- [What is expected] From the listing below, set down exactly the lines between the one holding "r²SCAN & 191 & - \\" and the one holding "GGA-PBEsol & 142 & - \\", inclusive. No other line is wanted.

- [Input]
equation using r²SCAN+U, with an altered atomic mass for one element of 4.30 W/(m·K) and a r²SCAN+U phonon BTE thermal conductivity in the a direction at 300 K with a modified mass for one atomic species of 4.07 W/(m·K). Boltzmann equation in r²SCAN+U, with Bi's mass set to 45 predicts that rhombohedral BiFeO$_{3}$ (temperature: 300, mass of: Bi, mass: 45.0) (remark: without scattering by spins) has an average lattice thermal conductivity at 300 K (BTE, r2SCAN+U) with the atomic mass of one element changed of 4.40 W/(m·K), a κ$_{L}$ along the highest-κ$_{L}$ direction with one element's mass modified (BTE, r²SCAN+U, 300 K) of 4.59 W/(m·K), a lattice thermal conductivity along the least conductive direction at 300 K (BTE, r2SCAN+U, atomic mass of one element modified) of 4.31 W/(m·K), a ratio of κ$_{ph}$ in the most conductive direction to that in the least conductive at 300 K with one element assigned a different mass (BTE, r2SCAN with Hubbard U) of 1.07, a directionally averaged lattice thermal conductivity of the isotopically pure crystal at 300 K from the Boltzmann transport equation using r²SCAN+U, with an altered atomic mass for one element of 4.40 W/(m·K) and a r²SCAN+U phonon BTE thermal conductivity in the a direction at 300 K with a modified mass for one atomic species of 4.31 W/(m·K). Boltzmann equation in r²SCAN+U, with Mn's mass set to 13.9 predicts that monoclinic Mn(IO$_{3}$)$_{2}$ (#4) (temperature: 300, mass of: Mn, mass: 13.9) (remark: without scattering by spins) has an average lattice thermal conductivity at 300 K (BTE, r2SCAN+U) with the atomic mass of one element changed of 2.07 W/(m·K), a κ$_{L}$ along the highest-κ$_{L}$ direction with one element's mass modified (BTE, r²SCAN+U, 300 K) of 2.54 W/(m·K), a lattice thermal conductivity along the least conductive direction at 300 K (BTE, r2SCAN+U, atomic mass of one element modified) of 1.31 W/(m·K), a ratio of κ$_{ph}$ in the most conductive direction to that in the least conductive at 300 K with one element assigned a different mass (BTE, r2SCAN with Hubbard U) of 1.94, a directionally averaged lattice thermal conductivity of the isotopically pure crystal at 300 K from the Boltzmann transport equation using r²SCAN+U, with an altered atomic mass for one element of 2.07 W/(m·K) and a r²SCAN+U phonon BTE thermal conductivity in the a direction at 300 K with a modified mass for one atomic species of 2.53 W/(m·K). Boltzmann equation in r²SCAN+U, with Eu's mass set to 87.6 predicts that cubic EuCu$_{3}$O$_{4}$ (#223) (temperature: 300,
==
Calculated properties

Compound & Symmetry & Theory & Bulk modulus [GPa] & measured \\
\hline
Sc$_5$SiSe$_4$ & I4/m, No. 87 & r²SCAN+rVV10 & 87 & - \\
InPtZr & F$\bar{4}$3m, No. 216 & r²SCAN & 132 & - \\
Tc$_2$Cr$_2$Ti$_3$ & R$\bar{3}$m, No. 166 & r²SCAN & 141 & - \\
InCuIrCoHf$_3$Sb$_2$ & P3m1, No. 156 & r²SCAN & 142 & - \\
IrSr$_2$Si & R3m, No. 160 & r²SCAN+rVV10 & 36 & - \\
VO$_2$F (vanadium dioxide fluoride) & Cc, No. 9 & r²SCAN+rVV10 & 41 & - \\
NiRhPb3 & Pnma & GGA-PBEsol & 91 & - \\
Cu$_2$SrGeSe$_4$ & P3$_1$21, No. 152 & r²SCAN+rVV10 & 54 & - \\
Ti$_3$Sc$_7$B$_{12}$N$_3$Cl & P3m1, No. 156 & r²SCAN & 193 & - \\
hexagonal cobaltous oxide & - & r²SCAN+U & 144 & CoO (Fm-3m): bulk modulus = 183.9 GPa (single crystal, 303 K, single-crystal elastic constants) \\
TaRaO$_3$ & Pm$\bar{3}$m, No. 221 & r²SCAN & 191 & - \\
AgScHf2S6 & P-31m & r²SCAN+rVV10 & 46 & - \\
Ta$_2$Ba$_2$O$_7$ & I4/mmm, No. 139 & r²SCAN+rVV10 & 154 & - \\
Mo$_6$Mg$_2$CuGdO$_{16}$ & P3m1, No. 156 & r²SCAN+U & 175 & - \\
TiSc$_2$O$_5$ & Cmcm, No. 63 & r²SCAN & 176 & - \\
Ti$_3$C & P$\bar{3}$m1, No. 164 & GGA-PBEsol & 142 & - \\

- [Exercise solution]
TaRaO$_3$ & Pm$\bar{3}$m, No. 221 & r²SCAN & 191 & - \\
AgScHf2S6 & P-31m & r²SCAN+rVV10 & 46 & - \\
Ta$_2$Ba$_2$O$_7$ & I4/mmm, No. 139 & r²SCAN+rVV10 & 154 & - \\
Mo$_6$Mg$_2$CuGdO$_{16}$ & P3m1, No. 156 & r²SCAN+U & 175 & - \\
TiSc$_2$O$_5$ & Cmcm, No. 63 & r²SCAN & 176 & - \\
Ti$_3$C & P$\bar{3}$m1, No. 164 & GGA-PBEsol & 142 & - \\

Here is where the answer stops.